Work request | Please transcribe exactly the lines from the one containing "single Ta atom" through the end of the records below, both included, and nothing else.

Records for the exercise |
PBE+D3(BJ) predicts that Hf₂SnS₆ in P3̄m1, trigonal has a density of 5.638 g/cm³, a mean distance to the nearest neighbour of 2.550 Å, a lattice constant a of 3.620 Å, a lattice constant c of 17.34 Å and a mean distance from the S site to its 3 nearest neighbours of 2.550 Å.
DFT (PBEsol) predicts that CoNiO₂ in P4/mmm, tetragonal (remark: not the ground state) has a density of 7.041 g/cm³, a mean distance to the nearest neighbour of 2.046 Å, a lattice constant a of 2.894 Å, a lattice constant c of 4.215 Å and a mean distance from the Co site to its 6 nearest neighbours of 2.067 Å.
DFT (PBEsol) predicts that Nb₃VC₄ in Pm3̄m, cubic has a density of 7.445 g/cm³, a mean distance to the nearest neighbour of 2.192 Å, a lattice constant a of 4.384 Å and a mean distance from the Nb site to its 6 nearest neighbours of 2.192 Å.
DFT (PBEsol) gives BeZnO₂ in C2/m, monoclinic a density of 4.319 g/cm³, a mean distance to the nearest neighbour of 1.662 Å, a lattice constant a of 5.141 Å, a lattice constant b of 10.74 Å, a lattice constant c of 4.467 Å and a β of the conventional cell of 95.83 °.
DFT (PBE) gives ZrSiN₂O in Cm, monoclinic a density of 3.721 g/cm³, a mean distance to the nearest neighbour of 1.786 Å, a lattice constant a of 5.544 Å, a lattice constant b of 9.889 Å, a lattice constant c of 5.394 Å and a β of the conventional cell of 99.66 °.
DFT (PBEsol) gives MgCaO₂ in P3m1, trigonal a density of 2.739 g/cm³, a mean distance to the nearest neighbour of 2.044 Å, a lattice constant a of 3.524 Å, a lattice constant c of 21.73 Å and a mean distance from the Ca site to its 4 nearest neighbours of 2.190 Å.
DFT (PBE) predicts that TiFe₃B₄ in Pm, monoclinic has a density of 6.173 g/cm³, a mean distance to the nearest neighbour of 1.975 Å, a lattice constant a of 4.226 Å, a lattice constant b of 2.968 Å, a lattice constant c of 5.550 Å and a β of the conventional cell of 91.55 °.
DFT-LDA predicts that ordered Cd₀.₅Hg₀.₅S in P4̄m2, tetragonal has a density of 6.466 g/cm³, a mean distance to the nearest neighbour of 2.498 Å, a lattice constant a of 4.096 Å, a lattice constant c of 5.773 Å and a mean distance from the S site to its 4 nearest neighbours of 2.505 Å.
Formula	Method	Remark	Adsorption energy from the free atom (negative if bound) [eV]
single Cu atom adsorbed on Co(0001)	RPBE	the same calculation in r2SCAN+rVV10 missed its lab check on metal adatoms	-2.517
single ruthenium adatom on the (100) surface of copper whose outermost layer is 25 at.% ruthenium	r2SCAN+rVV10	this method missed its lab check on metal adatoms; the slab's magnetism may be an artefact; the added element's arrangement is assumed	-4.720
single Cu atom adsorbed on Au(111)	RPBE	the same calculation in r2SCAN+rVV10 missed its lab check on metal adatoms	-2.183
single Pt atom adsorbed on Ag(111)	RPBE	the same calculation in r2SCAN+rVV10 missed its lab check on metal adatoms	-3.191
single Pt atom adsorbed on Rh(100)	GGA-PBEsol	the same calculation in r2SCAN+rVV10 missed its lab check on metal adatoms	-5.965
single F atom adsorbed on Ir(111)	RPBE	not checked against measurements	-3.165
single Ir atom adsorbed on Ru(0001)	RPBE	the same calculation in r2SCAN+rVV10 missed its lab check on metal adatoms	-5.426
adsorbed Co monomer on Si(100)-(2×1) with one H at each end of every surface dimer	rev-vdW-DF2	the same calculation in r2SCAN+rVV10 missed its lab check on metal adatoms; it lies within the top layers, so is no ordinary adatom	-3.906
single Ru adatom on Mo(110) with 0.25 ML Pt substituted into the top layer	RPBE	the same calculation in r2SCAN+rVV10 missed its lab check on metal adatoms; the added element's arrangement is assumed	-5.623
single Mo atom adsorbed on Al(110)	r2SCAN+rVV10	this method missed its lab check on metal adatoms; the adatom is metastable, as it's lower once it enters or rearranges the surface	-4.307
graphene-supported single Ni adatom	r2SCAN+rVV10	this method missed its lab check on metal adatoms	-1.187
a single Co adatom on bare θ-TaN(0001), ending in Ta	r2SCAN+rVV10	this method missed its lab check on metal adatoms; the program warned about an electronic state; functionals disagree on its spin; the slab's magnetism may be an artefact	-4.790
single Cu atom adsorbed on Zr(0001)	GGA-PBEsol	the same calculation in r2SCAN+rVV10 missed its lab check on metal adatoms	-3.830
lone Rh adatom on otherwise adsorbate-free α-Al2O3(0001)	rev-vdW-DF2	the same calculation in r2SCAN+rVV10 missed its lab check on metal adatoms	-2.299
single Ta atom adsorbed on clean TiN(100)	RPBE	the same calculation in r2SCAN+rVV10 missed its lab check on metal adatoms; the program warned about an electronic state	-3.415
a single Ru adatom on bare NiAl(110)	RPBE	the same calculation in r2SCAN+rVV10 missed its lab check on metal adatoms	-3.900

Finished task |
single Ta atom adsorbed on clean TiN(100)	RPBE	the same calculation in r2SCAN+rVV10 missed its lab check on metal adatoms; the program warned about an electronic state	-3.415
a single Ru adatom on bare NiAl(110)	RPBE	the same calculation in r2SCAN+rVV10 missed its lab check on metal adatoms	-3.900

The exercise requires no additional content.